Transcribe exactly the line that contains "Ir 1.406 0.812 8.5" and every line after it through the end of the records, with nothing else.

Start of Excerpted records

Relaxed surfaces of Ir8O (R-3m)

Miller indices refer to the conventional cell with roughly a = 5.4 Å, c = 30.1 Å. A slab's termination, or an adsorbate's site, needn't be the most stable one. Unless it was free, the lattice is the bulk crystal's, which may come from another functional.

A (0001) slab (16 Ir and 2 O atoms), relaxed in r2SCAN:
18
Lattice="5.4129 0 0 -2.7064 4.6877 0 0 0 23.7082" pbc="T T F"
O 0 0 7.288
Ir 1.406 0.812 8.5
Ir 4.007 0.812 8.5
Ir 2.706 3.065 8.5
Ir 0 3.125 8.601
Ir 2.706 1.563 10.74
Ir 0 1.56 10.77
Ir -1.355 3.908 10.77
Ir 1.355 3.908 10.77
Ir 2.706 0.003 12.939
Ir 1.355 2.343 12.939
Ir 4.057 2.343 12.939
Ir 0 0 12.969
Ir 0 3.125 15.107
Ir 1.301 0.751 15.208
Ir 4.112 0.751 15.208
Ir 2.706 3.186 15.208
O 2.706 1.563 16.42

A (0001) slab with H added as an adsorbate (1 H, 48 Ir and 6 O atoms), relaxed in r2SCAN with the first 27 atoms held:
55
Lattice="0 9.3754 0 -8.1193 4.6877 0 0 0 23.7082" pbc="T T F"
O 0 0 6.038
O -2.706 4.688 6.038
O -5.413 9.375 6.038
Ir -1.406 0.812 7.25
Ir -2.706 3.065 7.25
Ir -6.714 5.499 7.25
Ir -4.112 5.499 7.25
Ir -1.301 5.499 7.25
Ir -5.413 7.752 7.25
Ir 0 7.752 7.25
Ir -6.818 10.187 7.25
Ir -4.007 10.187 7.25
Ir -5.413 3.125 7.351
Ir 0 3.125 7.351
Ir -2.706 7.813 7.351
Ir -2.706 1.563 9.49
Ir 0 1.56 9.52
Ir -6.768 3.908 9.52
Ir -4.057 3.908 9.52
Ir -1.355 3.908 9.52
Ir -2.706 6.248 9.52
Ir -5.413 6.25 9.49
Ir 0 6.25 9.49
Ir -6.764 8.595 9.52
Ir -4.062 8.595 9.52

End of Excerpted records

» Response for this exercise:
Ir 1.406 0.812 8.5
Ir 4.007 0.812 8.5
Ir 2.706 3.065 8.5
Ir 0 3.125 8.601
Ir 2.706 1.563 10.74
Ir 0 1.56 10.77
Ir -1.355 3.908 10.77
Ir 1.355 3.908 10.77
Ir 2.706 0.003 12.939
Ir 1.355 2.343 12.939
Ir 4.057 2.343 12.939
Ir 0 0 12.969
Ir 0 3.125 15.107
Ir 1.301 0.751 15.208
Ir 4.112 0.751 15.208
Ir 2.706 3.186 15.208
O 2.706 1.563 16.42

A (0001) slab with H added as an adsorbate (1 H, 48 Ir and 6 O atoms), relaxed in r2SCAN with the first 27 atoms held:
55
Lattice="0 9.3754 0 -8.1193 4.6877 0 0 0 23.7082" pbc="T T F"
O 0 0 6.038
O -2.706 4.688 6.038
O -5.413 9.375 6.038
Ir -1.406 0.812 7.25
Ir -2.706 3.065 7.25
Ir -6.714 5.499 7.25
Ir -4.112 5.499 7.25
Ir -1.301 5.499 7.25
Ir -5.413 7.752 7.25
Ir 0 7.752 7.25
Ir -6.818 10.187 7.25
Ir -4.007 10.187 7.25
Ir -5.413 3.125 7.351
Ir 0 3.125 7.351
Ir -2.706 7.813 7.351
Ir -2.706 1.563 9.49
Ir 0 1.56 9.52
Ir -6.768 3.908 9.52
Ir -4.057 3.908 9.52
Ir -1.355 3.908 9.52
Ir -2.706 6.248 9.52
Ir -5.413 6.25 9.49
Ir 0 6.25 9.49
Ir -6.764 8.595 9.52
Ir -4.062 8.595 9.52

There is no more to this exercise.